▶ [Task to complete]
What lines in the entries below contain the word "polarization"? Copy all of them.

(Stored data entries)
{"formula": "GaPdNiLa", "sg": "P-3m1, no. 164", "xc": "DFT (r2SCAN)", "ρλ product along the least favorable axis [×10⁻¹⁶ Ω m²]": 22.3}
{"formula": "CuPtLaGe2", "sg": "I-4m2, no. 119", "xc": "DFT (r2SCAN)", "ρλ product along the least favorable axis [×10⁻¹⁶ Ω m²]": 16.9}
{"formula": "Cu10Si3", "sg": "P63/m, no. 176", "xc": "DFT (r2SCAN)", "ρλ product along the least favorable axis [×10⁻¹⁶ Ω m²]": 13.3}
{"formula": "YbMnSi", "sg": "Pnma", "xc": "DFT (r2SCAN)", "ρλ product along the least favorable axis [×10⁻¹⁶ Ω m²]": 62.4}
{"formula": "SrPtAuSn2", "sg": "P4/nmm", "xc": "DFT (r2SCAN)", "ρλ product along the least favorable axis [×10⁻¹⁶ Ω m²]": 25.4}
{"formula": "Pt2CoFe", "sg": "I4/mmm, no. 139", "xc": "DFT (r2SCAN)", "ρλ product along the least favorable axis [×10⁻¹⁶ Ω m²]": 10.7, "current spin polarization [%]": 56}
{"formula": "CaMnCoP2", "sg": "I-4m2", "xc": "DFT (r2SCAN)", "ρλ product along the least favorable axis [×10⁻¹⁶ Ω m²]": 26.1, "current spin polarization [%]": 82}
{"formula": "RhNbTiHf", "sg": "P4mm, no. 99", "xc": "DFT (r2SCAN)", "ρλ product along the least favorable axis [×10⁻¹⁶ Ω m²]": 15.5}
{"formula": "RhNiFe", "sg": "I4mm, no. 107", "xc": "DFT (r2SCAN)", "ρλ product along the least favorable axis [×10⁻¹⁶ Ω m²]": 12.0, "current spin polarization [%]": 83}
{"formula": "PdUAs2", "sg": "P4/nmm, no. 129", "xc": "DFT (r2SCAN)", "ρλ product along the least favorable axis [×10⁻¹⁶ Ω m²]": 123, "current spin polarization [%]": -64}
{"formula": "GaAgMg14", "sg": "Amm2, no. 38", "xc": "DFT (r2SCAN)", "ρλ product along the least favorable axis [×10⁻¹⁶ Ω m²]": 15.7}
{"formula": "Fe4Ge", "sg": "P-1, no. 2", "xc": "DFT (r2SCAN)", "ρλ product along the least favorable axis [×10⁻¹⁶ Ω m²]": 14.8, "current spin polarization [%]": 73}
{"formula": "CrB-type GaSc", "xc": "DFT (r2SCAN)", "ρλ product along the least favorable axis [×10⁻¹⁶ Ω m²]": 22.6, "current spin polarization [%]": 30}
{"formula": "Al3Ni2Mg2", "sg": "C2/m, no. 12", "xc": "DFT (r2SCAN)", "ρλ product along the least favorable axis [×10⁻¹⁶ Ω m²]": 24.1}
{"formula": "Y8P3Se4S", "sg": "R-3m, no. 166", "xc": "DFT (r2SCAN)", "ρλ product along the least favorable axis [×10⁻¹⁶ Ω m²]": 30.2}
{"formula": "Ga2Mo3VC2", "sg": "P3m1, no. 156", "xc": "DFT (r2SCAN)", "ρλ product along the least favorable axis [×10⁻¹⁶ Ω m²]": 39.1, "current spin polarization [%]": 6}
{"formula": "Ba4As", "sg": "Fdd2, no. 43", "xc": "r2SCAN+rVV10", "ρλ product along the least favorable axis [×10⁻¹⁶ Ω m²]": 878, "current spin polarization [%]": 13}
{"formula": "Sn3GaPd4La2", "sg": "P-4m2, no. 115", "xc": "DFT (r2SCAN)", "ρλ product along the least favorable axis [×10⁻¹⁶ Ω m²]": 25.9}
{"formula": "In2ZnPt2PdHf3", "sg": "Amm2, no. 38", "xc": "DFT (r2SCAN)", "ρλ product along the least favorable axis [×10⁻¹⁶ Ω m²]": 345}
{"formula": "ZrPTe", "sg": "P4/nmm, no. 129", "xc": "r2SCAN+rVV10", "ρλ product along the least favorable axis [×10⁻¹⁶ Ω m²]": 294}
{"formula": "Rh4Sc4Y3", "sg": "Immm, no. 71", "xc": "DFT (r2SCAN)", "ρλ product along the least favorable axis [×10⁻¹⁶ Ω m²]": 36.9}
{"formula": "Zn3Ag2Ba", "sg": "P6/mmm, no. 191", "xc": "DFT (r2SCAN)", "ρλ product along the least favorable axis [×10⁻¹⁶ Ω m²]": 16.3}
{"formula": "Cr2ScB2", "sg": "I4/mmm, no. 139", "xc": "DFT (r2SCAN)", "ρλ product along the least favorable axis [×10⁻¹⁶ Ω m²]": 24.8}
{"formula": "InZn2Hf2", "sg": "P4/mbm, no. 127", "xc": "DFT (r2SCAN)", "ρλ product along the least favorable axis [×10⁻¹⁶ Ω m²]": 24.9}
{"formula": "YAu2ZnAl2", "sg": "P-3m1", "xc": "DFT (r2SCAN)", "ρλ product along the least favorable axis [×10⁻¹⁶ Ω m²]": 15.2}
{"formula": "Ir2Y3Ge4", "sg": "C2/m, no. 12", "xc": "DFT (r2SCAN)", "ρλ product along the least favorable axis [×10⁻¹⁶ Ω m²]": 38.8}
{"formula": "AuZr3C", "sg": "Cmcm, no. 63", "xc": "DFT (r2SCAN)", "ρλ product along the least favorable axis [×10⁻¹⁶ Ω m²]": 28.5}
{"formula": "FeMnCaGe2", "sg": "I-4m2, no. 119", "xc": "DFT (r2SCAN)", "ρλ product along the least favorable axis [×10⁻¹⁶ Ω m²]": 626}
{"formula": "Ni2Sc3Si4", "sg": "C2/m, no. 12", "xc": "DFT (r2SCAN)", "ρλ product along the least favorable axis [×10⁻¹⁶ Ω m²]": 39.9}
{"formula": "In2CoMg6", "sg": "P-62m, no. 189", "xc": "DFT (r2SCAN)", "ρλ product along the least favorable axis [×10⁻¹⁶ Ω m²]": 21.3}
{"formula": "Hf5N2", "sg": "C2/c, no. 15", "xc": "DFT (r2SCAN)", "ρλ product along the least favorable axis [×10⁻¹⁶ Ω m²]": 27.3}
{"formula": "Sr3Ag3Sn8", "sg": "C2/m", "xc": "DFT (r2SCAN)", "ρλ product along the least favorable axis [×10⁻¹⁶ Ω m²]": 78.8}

▶ [Result below]
{"formula": "Pt2CoFe", "sg": "I4/mmm, no. 139", "xc": "DFT (r2SCAN)", "ρλ product along the least favorable axis [×10⁻¹⁶ Ω m²]": 10.7, "current spin polarization [%]": 56}
{"formula": "CaMnCoP2", "sg": "I-4m2", "xc": "DFT (r2SCAN)", "ρλ product along the least favorable axis [×10⁻¹⁶ Ω m²]": 26.1, "current spin polarization [%]": 82}
{"formula": "RhNiFe", "sg": "I4mm, no. 107", "xc": "DFT (r2SCAN)", "ρλ product along the least favorable axis [×10⁻¹⁶ Ω m²]": 12.0, "current spin polarization [%]": 83}
{"formula": "PdUAs2", "sg": "P4/nmm, no. 129", "xc": "DFT (r2SCAN)", "ρλ product along the least favorable axis [×10⁻¹⁶ Ω m²]": 123, "current spin polarization [%]": -64}
{"formula": "Fe4Ge", "sg": "P-1, no. 2", "xc": "DFT (r2SCAN)", "ρλ product along the least favorable axis [×10⁻¹⁶ Ω m²]": 14.8, "current spin polarization [%]": 73}
{"formula": "CrB-type GaSc", "xc": "DFT (r2SCAN)", "ρλ product along the least favorable axis [×10⁻¹⁶ Ω m²]": 22.6, "current spin polarization [%]": 30}
{"formula": "Ga2Mo3VC2", "sg": "P3m1, no. 156", "xc": "DFT (r2SCAN)", "ρλ product along the least favorable axis [×10⁻¹⁶ Ω m²]": 39.1, "current spin polarization [%]": 6}
{"formula": "Ba4As", "sg": "Fdd2, no. 43", "xc": "r2SCAN+rVV10", "ρλ product along the least favorable axis [×10⁻¹⁶ Ω m²]": 878, "current spin polarization [%]": 13}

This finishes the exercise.